## Task prompt
Give only the number of lines in the records below that contain the word "Pmmm".

## Record excerpts
| Compound | Symmetry | System | Method | Remark | Result |
|---|---|---|---|---|---|
| In0.4375Ga0.5625As/In0.25Al0.6875Ga0.0625As on GaP(001) | - | - | ML-HSE06 + SOC | this method failed a lab check | electron barrier from the first layer into the second 0.1 eV |
| CsW$_{2}$ReTe$_{3}$ | P2$_{1}$/m, No. 11 | (001)-oriented surface | ML-r2SCAN+rVV10 | - | surface energy 0.3 J/m2 |
| WSe$_{2}$ (0001) covered by Ag$_{3}$Sn (001) | - | - | ML-r2SCAN+rVV10 with HSE06 band edges | this method failed a lab check | electron barrier 0.5 eV |
| CaZn$_{2}$P$_{2}$ | P-3m1, No. 164 | 300 K | ML-r²SCAN | - | isotopically pure lattice thermal conductivity 7 W/(m K) |
| O-terminated diamond (001)/Sb interface | - | - | ML-r2SCAN with HSE06 band edges | this method failed a lab check | electron barrier 2.9 eV |
| amorphous Sn44Hf39Ge12In5 oxide | - | - | ML-r2SCAN+rVV10 | a learned potential made the glass | formation energy -2.5 eV/atom |
| LiHg$_{2}$InTe$_{4}$ | I-42m, No. 121 | (102)-oriented surface | ML-r2SCAN+rVV10 | - | ionization energy 5.4 eV |
| orthorhombic BaTiO$_{3}$ (100) on top of BaGeF$_{6}$ (01-12) | - | - | ML-r2SCAN+rVV10 with HSE06 band edges | - | valence offset (film less substrate) 3.3 eV |
| Nb$_{2}$O$_{5}$ (diniobium pentoxide) | P2$_{1}$2$_{1}$2$_{1}$, No. 19 | (102)-oriented surface | ML-r²SCAN | - | ionization energy 7.5 eV |
| AgInS$_{2}$ (110) covered by Ta$_{3}$Al$_{2}$C (100) | - | - | ML-r2SCAN+rVV10 with HSE06 band edges | this method failed a lab check | electron barrier 0.1 eV |
| Ca$_{2}$CeZn$_{4}$Pd$_{4}$ | I-42m, No. 121 | - | ML-r²SCAN | - | formation energy -0.6 eV/atom |
| amorphous Hf82Ti9Zr9 oxide | - | - | ML-r²SCAN | a learned potential made the glass | static dielectric constant 20 |
| In$_{0.6875}$Al$_{0.25}$Ga$_{0.0625}$Sb/In$_{x}$Al$_{1-x}$Sb (x = 0.8125) interface, coherently strained to (110)-oriented InSb | - | - | ML-HSE06 + SOC | this method failed a lab check | hole barrier from the first layer into the second 0.0 eV |
| SrSi$_{2}$ (strontium disilicide) | I4$_{1}$/amd, No. 141 | - | ML-r2SCAN+rVV10 | - | bulk modulus 62 GPa |
| H-terminated diamond (110)/Y$_{5}$Si$_{3}$ interface | - | - | ML-r2SCAN with HSE06 band edges | this method failed a lab check | electron barrier 4.1 eV |
| SrSnO$_{3}$/SrHfO$_{3}$ interface, coherently strained to (001)-oriented SrHfO$_{3}$ | - | - | an ML model of a dielectric-dependent hybrid + SOC | this method failed a lab check | electron barrier from the first layer into the second 2.4 eV |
P6/mmm NbAu2(11-20) on R-3m RbSmS2(0001); ML-r2SCAN+rVV10 with HSE06 band edges (remark: this method failed a lab check; 4f levels left out); electron barrier 2.85 eV
Sc5B4N9 (Pbcm); ML-r2SCAN meta-GGA (remark: without LO-TO splitting); top optical phonon 1463 cm⁻¹
Sr3Ca5S8 (strontium calcium sulfide) (R-3m); ML-r2SCAN+rVV10 (remark: without LO-TO splitting); top optical phonon 295 cm⁻¹
La3Zn6Hf2Si (C2/m), (001) surface; an ML model of the study of adsorption in HSE06 (starting from r2SCAN's structures); adsorption energy of O by HSE06 -2.37 eV
Zr2SnSe2 (R-3m); ML-r2SCAN+rVV10; energy of formation -1.11 eV per atom
Cr(110) on HfSiO4(100) (zircon structure); ML-r2SCAN+rVV10 (remark: this method failed a lab check); work of separation 1.45 J/m²
Ca2SiO4 (I4/mmm), interstitial As; an ML model of the study of a defect (r2SCAN, against HSE06's band edges) (remark: further charges may be stable); defect's formation energy in mid-gap, under the growth that favours it 7.87 eV
a-HfO2 with a Pt3Ca metal gate; ML-r2SCAN meta-GGA (remark: a learned potential made the glass; this method failed a lab check); effective work function 4.04 eV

Estimates, from a fitted model

# ML-estimated bulk modulus [GPa]; ML-estimated total thermal conductivity [W/(m K)]; ML-estimated mean atomic volume [Å³]
Cs3 Cu1 Se1 11.7 0.64 44.7
YIr4Ge12 139 4.66 17.64
OSiZr 183 21.5 13.57
hexagonal C2 Mn1 (P6₂22) 136 23.5 9.78
PdP2H18C6F4 9.8 2.01 9.93
Ho₀.₁₃W₀.₈₇ 250 37.7 17.11
Ag3 K3 P2 25.6 1.17 26.5
B2 Na3 P3 28.3 5.4 20.1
ordered Sc3CSe1.5S0.5 (P2/m, #10) / ML-r²SCAN+rVV10 / K0 111 GPa
SiAsS (Pca2_1, #29) / ML-r2SCAN / K0 20.6 GPa
Gd10La3Sc3O24 (R-3, #148) / ML-r2SCAN / K0 142 GPa
Cu2Mg13O16 (C2/m) / ML-r2SCAN / K0 158 GPa
Ce3Sm3V2O12 (Amm2, #38) / ML-PBEsol / K0 161 GPa
PdTi3S6 (Fmmm, #69) / ML-r2SCAN / K0 74 GPa
NaTeF6 (P2/m, #10) / ML-r2SCAN / K0 16.0 GPa
Eu3Sc3Al2Pt6 (Pmmm, #47) / ML-r2SCAN / K0 98 GPa
GaMnCo2Pt2Sc2 (P-4m2, #115) / ML-r2SCAN / K0 151 GPa
AuCd3 (Pm-3m) / ML-r2SCAN / K0 74 GPa
CaPd5C3 (I-4m2, #119) / ML-r2SCAN / K0 154 GPa
MgIn (R-3m, #166) / ML-r2SCAN / K0 45.4 GPa
KCdBr3 (C2/c) / ML-r²SCAN+rVV10 / K0 21.7 GPa
C5H8N2O2 (R-3m, #166) / ML-r²SCAN+rVV10 / K0 16.3 GPa
Ti2GaSnC (R3m, #160) / ML-r2SCAN / K0 125 GPa
Sr3Al2Se2 (P2/c) / ML-r2SCAN / K0 37.8 GPa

* ordered Ba0.5Sr0.5Cd2Sb2 [I4/mmm], interstitial Ba diffusion, ion charge: 2, path: the easiest: ML-HSE06 on a learned potential's paths migration barrier 0.78 eV
* Fd-3m LuRh2 (110)/F-43m silicon carbide (110): ML-r2SCAN+rVV10 (remark: this method failed a lab check) interfacial work of separation 3.60 J/m2
* Cs2KFeF6 [Fm-3m], (111) surface, from the bulk band edges: ML-HSE06 IP 6.30 eV
* C3N3Ta5 [Pma2]: ML-r2SCAN bulk modulus B 330 GPa
* BaSe [P63/mmc]: ML-HSEsol estimated bandgap 2.68 eV
* amorphous aluminum-tellurium-selenium (17 at.% Al, 71 at.% Te and 12 at.% Se): ML-HSE06 (remark: a learned potential made the glass) estimated band gap excluding tail states 1.36 eV
* CaCuF5 [C2/c]: ML-r2SCAN+D4 estimated bandgap 1.46 eV
* Ga4Ru4Sr3 [C2/m]: ML-r2SCAN bulk modulus B 76 GPa
* CaAl2Se4 [Fddd], N on Se's site: ML-HSE06 (remark: further charges may be stable) acceptor ionization energy (-/0) 0.75 eV
* ordered CoTe0.5S1.5 [P1]: ML-r2SCAN, quasi-harmonic to first order mean linear thermal expansion coefficient at 300 K from r2SCAN 10.9 ppm/K
* single-layer tungsten disulfide–a-LaO0.6N0.6 interface: ML-r2SCAN with hybrid band edges (remark: a learned potential made the glass; this method failed a lab check) electron tunneling barrier 1.65 eV
* SiV12Zn3 [Pmmm]: ML-r2SCAN Drude plasma energy ħΩ_p 2.06 eV
* BH8N4NaO4 [C2/c]: ML-r2SCAN+rVV10 (remark: without LO-TO splitting) ω_max(Γ) 3644 cm-1
* B4CsO6 [C2/c]: ML-r2SCAN average electron effective mass 1.51 m0
* C2SeSnV4 [P-6m2], Vac_Sn migration, path: the easiest: ML-r2SCAN on a learned potential's paths migration barrier 0.72 eV
* β-In0.5Al0.5GaO3/β-Ga1.25Al0.75O3 interface, coherently strained to (010)-oriented β-Al0.25In0.25Ga1.5O3: an ML model of a dielectric-dependent hybrid+SOC (remark: this method failed a lab check) valence-band edge of β-Al0.5In0.5GaO3 above that of β-Al0.75Ga1.25O3 0.16 eV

## Exercise result
2